The problem
Where a line of the records holds the string "both", copy that line.

Provided data
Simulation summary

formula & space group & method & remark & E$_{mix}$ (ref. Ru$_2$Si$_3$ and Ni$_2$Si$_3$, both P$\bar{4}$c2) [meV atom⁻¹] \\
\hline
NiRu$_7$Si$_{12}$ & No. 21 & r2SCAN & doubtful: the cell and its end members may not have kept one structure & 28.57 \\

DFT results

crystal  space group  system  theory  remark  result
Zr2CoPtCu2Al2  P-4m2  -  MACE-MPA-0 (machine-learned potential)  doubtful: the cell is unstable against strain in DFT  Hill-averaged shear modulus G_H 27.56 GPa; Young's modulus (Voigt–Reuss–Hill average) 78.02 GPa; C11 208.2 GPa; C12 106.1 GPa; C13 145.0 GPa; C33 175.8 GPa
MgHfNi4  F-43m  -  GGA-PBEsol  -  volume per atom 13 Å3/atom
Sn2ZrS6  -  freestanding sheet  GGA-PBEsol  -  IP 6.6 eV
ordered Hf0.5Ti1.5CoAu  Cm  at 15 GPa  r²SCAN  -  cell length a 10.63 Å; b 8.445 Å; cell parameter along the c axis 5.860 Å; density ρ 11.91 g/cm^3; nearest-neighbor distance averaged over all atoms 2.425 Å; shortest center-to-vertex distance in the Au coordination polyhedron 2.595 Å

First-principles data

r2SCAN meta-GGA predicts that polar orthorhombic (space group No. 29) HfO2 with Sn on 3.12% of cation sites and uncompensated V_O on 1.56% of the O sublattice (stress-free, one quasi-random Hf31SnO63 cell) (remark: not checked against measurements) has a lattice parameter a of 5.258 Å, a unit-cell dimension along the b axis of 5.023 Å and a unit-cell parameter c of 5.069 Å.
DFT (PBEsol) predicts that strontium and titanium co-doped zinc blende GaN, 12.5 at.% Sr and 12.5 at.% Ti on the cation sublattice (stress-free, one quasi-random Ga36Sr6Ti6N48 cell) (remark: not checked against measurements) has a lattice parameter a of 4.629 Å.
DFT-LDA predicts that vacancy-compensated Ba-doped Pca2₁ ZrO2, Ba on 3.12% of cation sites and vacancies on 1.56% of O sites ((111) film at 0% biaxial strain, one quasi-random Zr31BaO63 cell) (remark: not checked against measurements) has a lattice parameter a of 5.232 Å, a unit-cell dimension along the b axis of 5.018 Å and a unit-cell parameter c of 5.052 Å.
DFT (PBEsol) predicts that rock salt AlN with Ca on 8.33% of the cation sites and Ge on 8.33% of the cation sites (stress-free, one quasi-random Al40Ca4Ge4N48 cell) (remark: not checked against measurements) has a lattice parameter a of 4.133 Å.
--
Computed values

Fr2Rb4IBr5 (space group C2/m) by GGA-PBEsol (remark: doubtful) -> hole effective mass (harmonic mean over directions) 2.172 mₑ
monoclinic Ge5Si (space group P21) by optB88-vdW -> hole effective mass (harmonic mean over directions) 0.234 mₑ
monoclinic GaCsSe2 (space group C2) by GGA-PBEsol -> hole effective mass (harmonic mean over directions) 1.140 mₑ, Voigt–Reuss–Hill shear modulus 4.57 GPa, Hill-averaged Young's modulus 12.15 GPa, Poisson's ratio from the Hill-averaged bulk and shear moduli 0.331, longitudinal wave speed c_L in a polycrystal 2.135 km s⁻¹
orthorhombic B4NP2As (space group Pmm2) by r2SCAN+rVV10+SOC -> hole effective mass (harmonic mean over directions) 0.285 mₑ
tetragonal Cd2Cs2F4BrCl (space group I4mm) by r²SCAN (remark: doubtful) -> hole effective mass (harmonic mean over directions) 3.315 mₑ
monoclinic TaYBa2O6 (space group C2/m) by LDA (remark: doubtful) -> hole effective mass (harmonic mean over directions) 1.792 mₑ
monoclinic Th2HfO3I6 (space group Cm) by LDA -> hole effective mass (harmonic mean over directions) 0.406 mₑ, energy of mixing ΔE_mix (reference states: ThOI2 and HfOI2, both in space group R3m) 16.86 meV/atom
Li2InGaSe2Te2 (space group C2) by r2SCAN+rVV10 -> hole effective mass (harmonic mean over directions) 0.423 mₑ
==
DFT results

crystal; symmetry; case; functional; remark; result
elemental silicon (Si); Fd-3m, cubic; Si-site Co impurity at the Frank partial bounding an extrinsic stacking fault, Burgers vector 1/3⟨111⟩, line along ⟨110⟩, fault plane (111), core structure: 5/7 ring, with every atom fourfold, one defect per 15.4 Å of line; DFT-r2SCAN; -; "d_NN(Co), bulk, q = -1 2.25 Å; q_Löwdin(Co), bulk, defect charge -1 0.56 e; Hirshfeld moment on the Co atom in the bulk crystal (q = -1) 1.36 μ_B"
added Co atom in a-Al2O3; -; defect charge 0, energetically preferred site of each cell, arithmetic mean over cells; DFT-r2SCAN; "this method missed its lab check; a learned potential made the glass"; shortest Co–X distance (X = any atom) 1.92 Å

Task output
formula & space group & method & remark & E$_{mix}$ (ref. Ru$_2$Si$_3$ and Ni$_2$Si$_3$, both P$\bar{4}$c2) [meV atom⁻¹] \\
monoclinic Th2HfO3I6 (space group Cm) by LDA -> hole effective mass (harmonic mean over directions) 0.406 mₑ, energy of mixing ΔE_mix (reference states: ThOI2 and HfOI2, both in space group R3m) 16.86 meV/atom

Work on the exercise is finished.